*Problem*
What is the number of lines in the entries that include the word "layers"? Respond with the number only.

Dataset entries

=-=-=

[r²SCAN] LaTl₅Te₄ in C2/m, #12: average electron effective mass = 0.43 m₀
[HSE03] HfSn2SiO8 in Immm: average electron effective mass = 0.33 m₀
[EV93] Mg₂CdZnS₄ in Cm, #8: average electron effective mass = 0.26 m₀
[r²SCAN] Fr₂Te₃ in Cmc2₁, #36: average electron effective mass = 0.41 m₀
[r²SCAN] Rb₆TeSe₅ in P31m, #157: average electron effective mass = 0.39 m₀
[LDA (VWN)] GeSe in R-3m, sheet, 2 layers: average electron effective mass = 0.13 m₀
[r2SCAN+rVV10] Pb₄Sn₄Te₅Se₃ in Cm, #8: average electron effective mass = 0.22 m₀
[GGA-PBEsol] Rb₂OsO₄ in I4̄2m, #121: average electron effective mass = 2.94 m₀
[r²SCAN] Mg8Ta3NbO18 in P3: average electron effective mass = 2.03 m₀
[GGA-PBEsol] CdHgZn2Te4 in I-4: average electron effective mass = 0.04 m₀
[HSEsol+SOC] LuBiO₄ in C2/c, #15: average electron effective mass = 0.32 m₀
[mTASK] Hf₂SSe₃ in Pmn2₁, #31, atomically thin sheet, 2 layers: average electron effective mass = 0.40 m₀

=-=-=

*Problem solution*
2